- Exercise description
Records follow. Select each line holding "charge".

- Data to use
Relaxed structures from a DFT study of N on Si's site next to Pt on Si's site in Si (Fd-3m)

They can include metastable forms, forms that only their symmetry keeps from distorting, and reference structures, such as a clean host or a free molecule. Many lattices were held, and may come from another functional. Learned potentials proposed many of the starting structures, and made any amorphous part.

A supercell with the defect (1 N, 1 Pt and 62 Si atoms, charge +1), relaxed in HSE06:
64
Lattice="10.8884 0 0 0 0 10.8885 0 -10.8885 0" pbc="T T T"
Si 5.809 -10.363 0.551
Si 6.119 -4.7 0.619
Si 8.792 -2.016 0.626
Si 3.515 -1.751 0.567
Si 0.639 -10.176 0.704
Si 8.772 -7.533 0.661
Si 3.377 -7.437 0.707
Si 0.71 -4.711 0.663
Si 4.713 -8.844 2.033
Si 7.467 -6.104 1.997
Si 10.193 -3.391 2.01
Si 4.773 -3.291 1.952
Si 7.362 -0.691 1.957
Si 2.043 -0.62 2.038
Si 10.161 -8.827 2.055
Si 2.021 -6.082 2.062
Si 3.378 -10.175 3.442
Si 8.783 -10.223 3.363
Si 0.673 -7.484 3.41
Si 6.133 -7.499 3.389
Si 8.861 -4.787 3.365
Si 3.421 -4.711 3.372
Si 6.121 -2.05 3.41
Si 0.692 -2.027 3.391
Si 7.511 -3.428 4.721
Si 7.472 -8.879 4.775
Si 2.028 -8.828 4.81
Si 4.762 -6.129 4.769
Si 10.212 -6.131 4.761
Si 2.073 -3.392 4.777
Si 4.763 -0.67 4.761
Si 10.21 -0.668 4.76
Si 8.865 -7.526 6.11
Si 0.72 -4.787 6.111
Si 6.177 -4.767 6.121
Si 8.875 -2.099 6.097
Si 6.125 -10.274 6.177
Si 0.72 -10.226 6.187
Si 3.424 -7.533 6.197
Si 3.456 -2.015 6.178
Si 10.199 -8.88 7.501
Si 7.509 -6.165 7.464
Si 2.087 -6.106 7.503
Si 10.253 -3.427 7.462
Si 4.92 -3.34 7.522
Si 7.47 -0.855 7.5
Si 4.78 -8.954 7.603
Si 2.126 -0.691 7.609
Si 8.794 -10.275 8.846
Si 0.696 -7.499 8.841
Si 6.124 -7.49 8.849
Si 8.852 -4.766 8.794
Si 3.463 -4.7 8.85
Si 0.674 -2.05 8.851
Pt 5.947 -1.797 9.023
Si 3.532 -10.362 9.162
Si 7.448 -3.34 10.05
Si 7.369 -8.954 10.193
Si 4.765 -6.113 10.205
Si 10.203 -6.129 10.21
Si 2.131 -3.292 10.2
Si 10.209 -0.671 10.208
Si 2.051 -8.845 10.261
N 4.513 -0.49 10.456

A supercell with the defect (1 N, 1 Pt and 62 Si atoms, charge +1), relaxed in PBEsol:
64
Lattice="10.8884 0 0 0 0 10.8885 0 -10.8885 0" pbc="T T T"
Si 5.823 -10.387 0.541
Si 6.13 -4.692 0.612
Si 8.789 -2.021 0.623
Si 3.508 -1.778 0.576
Si 0.643 -10.175 0.698
Si 8.765 -7.536 0.654
Si 3.383 -7.437 0.7
Si 0.705 -4.717 0.662
Si 4.721 -8.846 2.027
Si 7.468 -6.1 1.99
Si 10.192 -3.39 2.013
Si 4.771 -3.303 1.956
Si 7.362 -0.698 1.961
Si 2.043 -0.623 2.039
Si 10.158 -8.826 2.051
Si 2.019 -6.087 2.063
Si 3.385 -10.175 3.439
Si 8.782 -10.224 3.356
Si 0.675 -7.488 3.409
Si 6.141 -7.492 3.387
Si 8.862 -4.789 3.364
Si 3.42 -4.717 3.376
Si 6.119 -2.058 3.415
Si 0.691 -2.022 3.391
Si 7.512 -3.428 4.727
Si 7.473 -8.876 4.769
Si 2.032 -8.828 4.812
Si 4.764 -6.125 4.78
Si 10.212 -6.132 4.761
Si 2.071 -3.391 4.777
Si 4.765 -0.671 4.765
Si 10.209 -0.662 4.76
Si 8.868 -7.528 6.106
Si 0.722 -4.788 6.111
Si 6.172 -4.747 6.142
Si 8.876 -2.087 6.098
Si 6.141 -10.277 6.175
Si 0.725 -10.227 6.187
Si 3.43 -7.538 6.203
Si 3.46 -2.021 6.181
Si 10.204 -8.879 7.5
Si 7.509 -6.164 7.464
Si 2.093 -6.103 7.501
Si 10.248 -3.427 7.461
Si 7.459 -0.863 7.513
Si 4.788 -8.965 7.601
Si 4.93 -3.302 7.565
Si 2.122 -0.699 7.608
Si 8.796 -10.278 8.832
Si 0.697 -7.494 8.832
Si 6.124 -7.491 8.848
Si 3.47 -4.693 8.839
Si 8.83 -4.746 8.799
Si 0.671 -2.057 8.855
Si 3.543 -10.386 9.147
Pt 5.919 -1.723 9.052
Si 7.406 -3.302 10.041
Si 7.369 -8.965 10.185
Si 4.768 -6.109 10.201
Si 10.191 -6.125 10.207
Si 2.129 -3.304 10.202
Si 10.206 -0.671 10.207
Si 2.057 -8.847 10.251
N 4.523 -0.543 10.449

A supercell with the defect (1 N, 1 Pt and 62 Si atoms, charge +1), relaxed in RPBE:
64
Lattice="10.8884 0 0 0 0 10.8885 0 -10.8885 0" pbc="T T T"
Si 5.823 -10.366 0.555
Si 6.126 -4.697 0.618
Si 8.794 -2.02 0.628
Si 3.503 -1.772 0.582
Si 0.641 -10.176 0.701
Si 8.769 -7.533 0.657
Si 3.381 -7.437 0.703
Si 0.708 -4.715 0.662
Si 4.718 -8.841 2.035
Si 7.467 -6.102 1.995
Si 10.194 -3.391 2.013
Si 4.77 -3.301 1.957
Si 7.364 -0.694 1.961
Si 2.039 -0.623 2.043
Si 10.159 -8.827 2.053
Si 2.02 -6.086 2.062
Si 3.382 -10.176 3.44
Si 8.783 -10.224 3.36
Si 0.674 -7.486 3.409
Si 6.137 -7.493 3.39
Si 8.861 -4.788 3.364
Si 3.421 -4.715 3.375
Si 6.119 -2.053 3.412
Si 0.69 -2.025 3.392
Si 7.51 -3.428 4.723
Si 7.472 -8.876 4.771
Si 2.03 -8.828 4.812
Si 4.761 -6.128 4.774
Si 10.212 -6.131 4.762
Si 2.071 -3.391 4.776
Si 4.764 -0.67 4.763
Si 10.211 -0.663 4.758
Si 8.867 -7.527 6.108
Si 0.721 -4.787 6.111
Si 6.174 -4.761 6.128
Si 8.881 -2.093 6.091
Si 6.134 -10.272 6.174
Si 0.723 -10.227 6.186
Si 3.428 -7.536 6.2
Si 3.455 -2.019 6.176
Si 10.203 -8.879 7.501
Si 7.508 -6.166 7.465
Si 2.089 -6.106 7.502
Si 10.251 -3.427 7.462
Si 4.917 -3.33 7.534
Si 7.478 -0.85 7.493
Si 4.782 -8.959 7.601
Si 2.122 -0.695 7.606
Si 8.798 -10.273 8.839
Si 0.695 -7.494 8.836
Si 6.124 -7.491 8.849
Si 8.844 -4.758 8.797
Si 3.465 -4.698 8.843
Si 0.673 -2.054 8.854
Pt 5.945 -1.765 9.025
Si 3.528 -10.366 9.148
Si 7.436 -3.329 10.054
Si 7.371 -8.959 10.191
Si 4.767 -6.111 10.204
Si 10.197 -6.128 10.21
Si 2.128 -3.302 10.203
Si 10.208 -0.672 10.208
Si 2.05 -8.843 10.255
N 4.508 -0.51 10.463

A supercell with the defect (1 N, 1 Pt and 62 Si atoms, charge +1), relaxed in r2SCAN:
64
Lattice="10.8884 0 0 0 0 10.8885 0 -10.8885 0" pbc="T T T"
Si 5.816 -10.34 0.548
Si 3.534 -1.735 0.549
Si 6.114 -4.711 0.625
Si 8.792 -2.03 0.627
Si 0.638 -10.182 0.707
Si 8.784 -7.524 0.664
Si 3.376 -7.446 0.707
Si 0.719 -4.703 0.662
Si 4.774 -3.286 1.949
Si 4.712 -8.85 2.039
Si 7.473 -6.11 2.011
Si 10.195 -3.389 2.009
Si 7.368 -0.689 1.95
Si 2.045 -0.627 2.037
Si 10.163 -8.829 2.059
Si 2.025 -6.08 2.058
Si 3.376 -10.181 3.443
Si 8.784 -10.224 3.364
Si 0.675 -7.481 3.408
Si 6.122 -7.499 3.389
Si 8.864 -4.779 3.368
Si 3.422 -4.702 3.363
Si 0.695 -2.038 3.387
Si 6.126 -2.044 3.406
Si 7.508 -3.424 4.726
Si 7.473 -8.878 4.778
Si 2.024 -8.83 4.808
Si 4.757 -6.127 4.762
Si 10.212 -6.128 4.76
Si 2.074 -3.39 4.775
Si 4.76 -0.678 4.766
Si 10.21 -0.673 4.76
Si 8.864 -7.521 6.109
Si 0.717 -4.78 6.108
Si 6.173 -4.776 6.112
Si 8.862 -2.089 6.111
Si 6.113 -10.263 6.178
Si 0.719 -10.226 6.186
Si 3.422 -7.526 6.186
Si 3.456 -2.031 6.178
Si 10.195 -8.879 7.499
Si 7.508 -6.163 7.465
Si 2.074 -6.113 7.498
Si 4.913 -3.371 7.517
Si 10.248 -3.424 7.464
Si 7.455 -0.83 7.517
Si 4.774 -8.94 7.603
Si 2.133 -0.689 7.603
Si 6.126 -7.482 8.845
Si 8.862 -4.777 8.799
Si 0.677 -2.043 8.846
Si 8.793 -10.262 8.859
Si 0.695 -7.501 8.851
Si 3.456 -4.711 8.858
Pt 5.959 -1.875 9.013
Si 3.535 -10.34 9.154
Si 7.455 -3.372 10.057
Si 7.368 -8.938 10.199
Si 4.76 -6.123 10.211
Si 10.21 -6.128 10.215
Si 2.133 -3.286 10.199
Si 10.204 -0.677 10.211
Si 2.045 -8.852 10.261
N 4.524 -0.442 10.447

- Your response
A supercell with the defect (1 N, 1 Pt and 62 Si atoms, charge +1), relaxed in HSE06:
A supercell with the defect (1 N, 1 Pt and 62 Si atoms, charge +1), relaxed in PBEsol:
A supercell with the defect (1 N, 1 Pt and 62 Si atoms, charge +1), relaxed in RPBE:
A supercell with the defect (1 N, 1 Pt and 62 Si atoms, charge +1), relaxed in r2SCAN:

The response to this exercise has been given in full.